• **REQUIRED WORK**: Which lines to output? The line containing "Mn2.95Ga0.65Si0.35 is 710 70 13.2 103" and every line after it in the data below, each copied exactly.

• **GIVEN ENTRIES**:
* * * *

Estimates, from a fitted model

Columns: ML-estimated hardness [HV]; ML-estimated shear modulus [GPa]; ML-estimated volume per atom [Å³ per atom]; ML-estimated compression modulus [GPa]
TbGa3O6 is 1300 74 11.6 163
S12Ta7 is 625 51 18.2 86
CeFe2Si2 is 800 68 16.1 115
DyTa2 is 340 35.5 22 106
GdFe3.96Ga0.4Al7.6 is 784 80 14.9 118
Mn2.95Ga0.65Si0.35 is 710 70 13.2 103
Sn5Y3 is 270 35.8 26 64
cubic Co5Lu3O12 (Ia-3d) is 1600 91 10.5 198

* * * *

• **ANSWER TO THIS TASK**:
Mn2.95Ga0.65Si0.35 is 710 70 13.2 103
Sn5Y3 is 270 35.8 26 64
cubic Co5Lu3O12 (Ia-3d) is 1600 91 10.5 198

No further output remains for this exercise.